-- What to produce --
From the data that follows, print exactly the lines starting at the one containing "A: The Debye" and ending at the one containing "hydroxylated monoclinic HfO₂(-111), with"; include both of them and nothing more.
Data for analysis START
At the r2SCAN level, CaCu2O2 [I4_1/amd, no. 141] (+1.6% uniaxial strain along [110]) shows an a-axis length of 5.270 angstrom, a length of lattice vector c of 9.512 angstrom, a volumetric mass density of 5.009 g/cc, a mean NN distance of 1.932 angstrom, a shortest Ca–neighbor distance in the first coordination shell of 2.274 angstrom and a longest Ca–X distance (X = first-shell neighbor) of 2.274 angstrom.
At the PBEsol level, PbSb2Si [R3m, no. 160] shows an a-axis length of 4.746 angstrom, a length of lattice vector c of 19.49 angstrom, a volumetric mass density of 6.273 g/cc and a mean NN distance of 2.744 angstrom.
According to PBE+U, MnO9P3 [Cc, no. 9] has an a-axis length of 11.55 angstrom, a unit-cell edge length b of 6.659 angstrom, a length of lattice vector c of 9.785 angstrom and a lattice parameter β (conventional cell) of 91.70 deg.
According to PBE, AgAlLi2N2 [Pmn2_1, no. 31] (at 3 GPa) has an a-axis length of 3.191 angstrom, a unit-cell edge length b of 8.177 angstrom, a length of lattice vector c of 4.796 angstrom, a volumetric mass density of 4.692 g/cc, a mean NN distance of 1.978 angstrom and a shortest Ag–neighbor distance in the first coordination shell of 2.330 angstrom.
At the rev-vdW-DF2 level, C7GeSi6 [R3m, no. 160] shows an a-axis length of 2.843 angstrom, a length of lattice vector c of 66.96 angstrom, a volumetric mass density of 3.456 g/cc, a mean NN distance of 1.788 angstrom, a shortest Si–neighbor distance in the first coordination shell of 1.793 angstrom and a longest Si–X distance (X = first-shell neighbor) of 2.387 angstrom.
According to PBE, Ga2AlP3 [I-4m2] has an a-axis length of 3.895 angstrom, a length of lattice vector c of 16.50 angstrom, a volumetric mass density of 3.442 g/cc, a mean NN distance of 2.382 angstrom, a shortest P–neighbor distance in the first coordination shell of 2.380 angstrom and a longest P–X distance (X = first-shell neighbor) of 2.388 angstrom.
At the PBEsol level, Al2GaInO6 [R3, no. 146] shows an a-axis length of 5.021 angstrom, a length of lattice vector c of 13.34 angstrom, a volumetric mass density of 5.720 g/cc, a mean NN distance of 1.911 angstrom, a shortest In–neighbor distance in the first coordination shell of 2.073 angstrom and a longest In–X distance (X = first-shell neighbor) of 2.288 angstrom.
According to PBEsol, As3Ga2In [Imm2, no. 44] (+0.5% biaxial strain in the (010) plane) has an a-axis length of 4.118 angstrom, a unit-cell edge length b of 12.26 angstrom, a length of lattice vector c of 5.835 angstrom, a volumetric mass density of 5.400 g/cc, a mean NN distance of 2.480 angstrom and a shortest As–neighbor distance in the first coordination shell of 2.452 angstrom.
DFT-r2SCAN gives Al3 Cu2 Sr1 in P6/mmm, #191 (using the SrAg2Al3 cell parameters) a density of states within about 0.2 eV of the Fermi energy of 0.318 states/eV per atom, an unscreened plasma energy averaged over polarisation directions of 5.216 eV, a basal-plane Drude plasma energy ħω_p of 5.132 eV, a c-axis Drude plasma frequency of 5.380 eV, a direction-averaged ρλ of 15.86 10⁻¹⁶ Ω m² and a ρλ perpendicular to the c-axis of 16.04 10⁻¹⁶ Ω m².

DFT-PBEsol predicts that F6 In1 Th1 Tl1 in P-6, #174 ((0001)-plane biaxial strain: +1.5%) (remark: without LO-TO splitting) has a highest Γ-point phonon frequency of 431 cm-1.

First-principles data

| Compound | Symmetry | Theory | ⟨q_Bader⟩(Mo) [e] | ⟨q_Bader⟩(Ni) [e] | ⟨q_Bader⟩(Al) [e] |
|---|---|---|---|---|---|
| Al1 Mo1 Ni14 | P4/mmm | r²SCAN | 0.75 | -0.20 | 2.09 |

Task: estimate the PET-OMat-S (machine-learned potential) result for NiB (P21/m, No. 11).
Answer: max. Γ phonon freq. (computed cell) 754.7 1/cm

Q: What does GFN1-xTB (tight binding) give for Ga3AlPBiAs2 (Pm, No. 6)?
A: The Debye temperature from elastic constants is 233.8 K.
Crystal, Symmetry, Case, Method, Remark, Result
tetragonal PtNi₃Al₄, P4/mmm, ε_biax = +1.6% in the (001) plane, PBEsol, doubtful: it includes the strain energy of another functional's geometry, strain energy 3.601 meV/atom
hexagonal CsBa₂AsCl₂, P6̄m2, +2.25% uniaxial strain parallel to [112̄0], PBE, -, strain energy 1.623 meV/atom; σ_uniaxial (tensile > 0) 0.607 GPa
hydroxylated monoclinic HfO₂(-111), with 2.3 terminal OH and 2.3 bridging OH per nm², after replacing 0.8 OH per nm² by F (1.31 nm² cell) was studied in r²SCAN+rVV10 (remark: from a provisional projection), where its mean F-Hf ICOHP (added F bonded to 1 Hf) equals -6.42 eV and its mean F-Hf bond order ICOBI (added F bonded to 1 Hf) equals 0.75.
{"formula": "SrSn4", "sg": "Cmcm", "case": "(110) surface, 13.7 Å film", "xc": "r²SCAN", "mean nearest-neighbor separation [Å]": 3.107, "extent of the slab's atomic coordinates along the surface normal [Å]": 12.08, "separation of the closest pair of atoms [Å]": 2.863}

Computed values

At the r2SCAN+rVV10 with independent particles and r2SCAN+rVV10's gap, at long wavelengths level, GeNNa (P63mc, #186) (gap: own, wavelength: 589, thickness: 500) shows a n(0) (IPA) of 2.57 and a long-wavelength birefringence in the independent-particle approximation of 0.280.
At the r²SCAN level, the (111) surface of Y4MgCo (F-43m) shows a surface energy per unit area of 0.98 J m⁻².
At the r2SCAN+U level, Sc2MoO6 (P42/mnm) shows a mean atomic volume of 11.7 A^3/atom.
At the r²SCAN level, Y4ZnSi3 (Pmm2) shows a mean atomic volume of 22.3 A^3/atom.
At the at 0 K, r2SCAN level, zinc-blende BeS (F-43m) shows a maximum clamped Pockels coefficient r^S of 0.31 pm/V, a maximum clamped EO figure of merit n³r/εr (εr in the field direction) of 0.48 pm/V and a clamped n³r along the optimal direction of 3.41 pm/V.
According to derived from AMSET without the carriers' screening of phonons (r2SCAN's bands fitted to HSE06's, with spin-orbit coupling), and from the phonons' Boltzmann equation (r2SCAN+rVV10), ZnIn2Se4 (zinc indium selenide) (I-4, #82) has a ZT_max (n-type, T = 600 K, κph scaled from 300 K) of 0.102.
According to r²SCAN, Hg3InLi6 (P21/m, #11) has an E_form of -0.35 eV/atom.
At the r²SCAN level, NbNiSi2 (P4/nmm, #129) shows a mean atomic volume of 13.7 A^3/atom.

Simulation summary

Calculations on the (100) monoclinic Ta4Mo3 surface (C2/m) (5.1 Å film) with vdW-DF3-opt1 yield an electron work function of 4.4 eV.

Calculations on the (001) tetragonal AuCu3Al2 surface (I41/amd) (17.2 Å film) with BLYP yield an electron work function of 3.9 eV.

Calculations on the (001) surface of Pb2SnS3 (Immm) (6.2 Å film) with DFT-LDA (remark: doubtful) yield an electron work function of 4.1 eV.

With HSE06 hybrid DFT, we obtain for the (10-10) trigonal SrMgAg2In2 surface (P-3m1) (12.3 Å film) an electron work function of 4.1 eV.

Calculations on the (110) cubic VCr2Mn surface (F-43m) (10.0 Å film) with WC (remark: doubtful: the run may have ended in a false, metastable or unconverged electronic or spin state) yield an electron work function of 4.7 eV.

Calculations on the (100) surface of Y2Pt2Sn (P4/mbm) (7.6 Å film) with r2SCAN meta-GGA yield an electron work function of 3.4 eV.

Calculations on the (100) tetragonal Zr2Ni2Sn surface (P42/mnm) (14.0 Å film) with SOGGA yield an electron work function of 3.6 eV.

Calculations on the (11-20) surface of RuCoNi2 (R-3m) (7.6 Å film) with PBEsol+SOC yield an electron work function of 4.6 eV.

Calculations on the (010) orthorhombic Ag2Cu7Al3 surface (Imm2) (16.6 Å film) with DFT (PBEsol) yield an electron work function of 4.5 eV.

Calculations on the (001) tetragonal NaPoSe2 surface (I41/amd) (11.9 Å film) with r2SCAN meta-GGA (remark: doubtful) yield an electron work function of 4.4 eV.

With HSE06 hybrid DFT, we obtain for the (100) monoclinic Ca2Au2Al surface (C2/c) (19.7 Å film) an electron work function of 2.7 eV.

Calculations on the (010) surface of Ca3Ir2Ge4 (C2/m) (6.4 Å film) with DFT (PBEsol) yield an electron work function of 3.9 eV.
Data for analysis END
-- Result below --
A: The Debye temperature from elastic constants is 233.8 K.
Crystal, Symmetry, Case, Method, Remark, Result
tetragonal PtNi₃Al₄, P4/mmm, ε_biax = +1.6% in the (001) plane, PBEsol, doubtful: it includes the strain energy of another functional's geometry, strain energy 3.601 meV/atom
hexagonal CsBa₂AsCl₂, P6̄m2, +2.25% uniaxial strain parallel to [112̄0], PBE, -, strain energy 1.623 meV/atom; σ_uniaxial (tensile > 0) 0.607 GPa
hydroxylated monoclinic HfO₂(-111), with 2.3 terminal OH and 2.3 bridging OH per nm², after replacing 0.8 OH per nm² by F (1.31 nm² cell) was studied in r²SCAN+rVV10 (remark: from a provisional projection), where its mean F-Hf ICOHP (added F bonded to 1 Hf) equals -6.42 eV and its mean F-Hf bond order ICOBI (added F bonded to 1 Hf) equals 0.75.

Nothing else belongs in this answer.